Print, exactly as they stand, the lines from the start of the listing to the line containing "In experiments on", inclusive.

→ **DATA SHOWN**:
Segment Open

Calculated properties

We ran GGA-PBEsol on Cu₂SrO₃(100) surface in Cmmm (5.9 Å thick) and found that its work function is 4.1 eV.

In the lab, NbC (Fm-3m) shows a work function of 3.8 eV. When NbC(0001) surface in P6₃/mmc (8.9 Å thick) is calculated with GGA-PBE, the work function is 3.6 eV.

When ullmannite-type PdSbS(001) surface in P2₁3 (6.3 Å thick) is calculated with GGA-PBEsol, the work function is 4.8 eV.

When WNi(110) surface in P4/mmm (7.5 Å thick) is calculated with r²SCAN, the work function is 4.4 eV.

We ran GGA-PBEsol on FeAs₂(100) surface in Pnnm (10.5 Å thick) and found that its work function is 4.7 eV.

When L21 InAu₂Sc(110) surface (9.5 Å thick) is calculated with r2SCAN+rVV10, the work function is 4.3 eV.

When ordered Hf₀.₅Ti₀.₅Si(100) surface in Pmn2₁ (3.7 Å thick) is calculated with GGA-PBE, the work function is 4.2 eV.

When a (001) film of Si2C3 (about 8 Å thick) is calculated with GGA-PBEsol, the work function is 5.3 eV.

We ran HSE03 on TiNbO₄(100) surface in I-4m2 (3.9 Å thick) (remark: doubtful: this k-mesh is coarse for a metal) and found that its work function is 3.9 eV.

As measured, NbB (Cmcm) has a work function of 3.58 eV (extrapolated to 0 K from linear high-temperature dependence). When CrB-type NbB(001) surface (6.3 Å thick) is calculated with vdW-DF-C09, the work function is 3.5 eV.

We ran PW91 on delta′-Ti₂N(110) surface (10.2 Å thick) and found that its work function is 2.6 eV.

We ran GGA-PBE on a (110)-cut slab of AlCo (thickness of about 10 Å, with substitution of the outermost Al by Ga) and found that its work function is 4.8 eV.

We ran GGA-PBEsol on the (010) surface of TaNb2WO8 in Cmm2 (10.5 Å film) and found that its work function is 4.2 eV.

In experiments on Al3Zr (phase not stated), the work function is 3.31 eV (1400 K, approximate). We ran GGA-PBE on tetragonal Al₃Zr(100) surface (8.0 Å thick) and found that its work function is 4.3 eV.

When Ge incorporated on the Al sublattice in a sheet of AlN (substituted fraction x = 1/16) is calculated with GGA-PBE (remark: doubtful: the k-mesh, or the interpolation on it, may be too coarse), the work function is 2.4 eV.

We ran GGA-PBE on a (10-10) film of PdAuSn2 (about 15 Å thick, with In for the outermost Sn) and found that its work function is 3.9 eV.

When CoFe₃B₂(110) surface in Fmm2 (3.6 Å thick) is calculated with DFT-LDA, the work function is 4.3 eV.

When the (11-20) surface of LiCrSSe in R3m (5.4 Å film) is calculated with r²SCAN, the work function is 4.8 eV.

Measurements on CrSi (P213) find a work function of 3.47 eV (298 K). We ran r²SCAN on B20 CrSi(001) surface (11.4 Å thick) (remark: doubtful) and found that its work function is 4.5 eV.

When the (11-20) surface of YGa2 in P6/mmm (8.5 Å film) is calculated with r²SCAN, the work function is 4.4 eV.

When a (100)-cut slab of BiIn (thickness of about 7 Å, with substitution of the outermost Bi by As) is calculated with GGA-PBEsol, the work function is 4.4 eV.

We ran GGA-PBE on As incorporated on the Te sublattice (site 2 of 5) in a sheet of ordered MoS₀.₇₅Te₁.₂₅ (As doping level: 10%) (remark: doubtful) and found that its work function is 5.0 eV.

We ran GGA-PBE on the (11-20) surface of NiAs-type PtBi in P63/mmc (8.7 Å film) and found that its work function is 4.2 eV.

We ran GGA-PBE on Pb₃SnC₂Ge₂(11-20) surface in P3m1 (10.3 Å thick) and found that its work function is 4.3 eV.

When ordered PdGe₀.₅Si₀.₅(100) surface in Pmn2₁ (3.5 Å thick) is calculated with r²SCAN, the work function is 4.9 eV.

When the (10-11) surface of C4Si in R-3m (4.8 Å film) is calculated with GGA-PBEsol, the work function is 4.9 eV.

We ran rev-vdW-DF2 on NbTiP₂(100) surface in Imm2 (9.9 Å thick) and found that its work function is 4.7 eV.

When TiTaC₂(110) surface in P4/mmm (10.9 Å thick) is calculated with GGA-PBEsol, the work function is 3.8 eV.

When a (001)-cut slab of MnSe (thickness of about 8 Å, with substitution of the outermost Mn by Ni) is calculated with GGA-PBEsol, the work function is 4.7 eV.

We ran GGA-PBEsol on PtCo₂Fe(110) surface in Pmmm (8.4 Å thick) and found that its work function is 5.2 eV.

We ran BLYP on the (10-10) surface of ZrAlN2 in P-3m1 (5.2 Å film) and found that its work function is 3.7 eV.

When a (110) film of Li2GaPTe (about 10 Å thick (on the ordered crystal's own axes)) is calculated with GGA-PBEsol, the work function is 4.6 eV.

Segment Closed

→ **WRITTEN ANSWER**:
Calculated properties

We ran GGA-PBEsol on Cu₂SrO₃(100) surface in Cmmm (5.9 Å thick) and found that its work function is 4.1 eV.

In the lab, NbC (Fm-3m) shows a work function of 3.8 eV. When NbC(0001) surface in P6₃/mmc (8.9 Å thick) is calculated with GGA-PBE, the work function is 3.6 eV.

When ullmannite-type PdSbS(001) surface in P2₁3 (6.3 Å thick) is calculated with GGA-PBEsol, the work function is 4.8 eV.

When WNi(110) surface in P4/mmm (7.5 Å thick) is calculated with r²SCAN, the work function is 4.4 eV.

We ran GGA-PBEsol on FeAs₂(100) surface in Pnnm (10.5 Å thick) and found that its work function is 4.7 eV.

When L21 InAu₂Sc(110) surface (9.5 Å thick) is calculated with r2SCAN+rVV10, the work function is 4.3 eV.

When ordered Hf₀.₅Ti₀.₅Si(100) surface in Pmn2₁ (3.7 Å thick) is calculated with GGA-PBE, the work function is 4.2 eV.

When a (001) film of Si2C3 (about 8 Å thick) is calculated with GGA-PBEsol, the work function is 5.3 eV.

We ran HSE03 on TiNbO₄(100) surface in I-4m2 (3.9 Å thick) (remark: doubtful: this k-mesh is coarse for a metal) and found that its work function is 3.9 eV.

As measured, NbB (Cmcm) has a work function of 3.58 eV (extrapolated to 0 K from linear high-temperature dependence). When CrB-type NbB(001) surface (6.3 Å thick) is calculated with vdW-DF-C09, the work function is 3.5 eV.

We ran PW91 on delta′-Ti₂N(110) surface (10.2 Å thick) and found that its work function is 2.6 eV.

We ran GGA-PBE on a (110)-cut slab of AlCo (thickness of about 10 Å, with substitution of the outermost Al by Ga) and found that its work function is 4.8 eV.

We ran GGA-PBEsol on the (010) surface of TaNb2WO8 in Cmm2 (10.5 Å film) and found that its work function is 4.2 eV.

In experiments on Al3Zr (phase not stated), the work function is 3.31 eV (1400 K, approximate). We ran GGA-PBE on tetragonal Al₃Zr(100) surface (8.0 Å thick) and found that its work function is 4.3 eV.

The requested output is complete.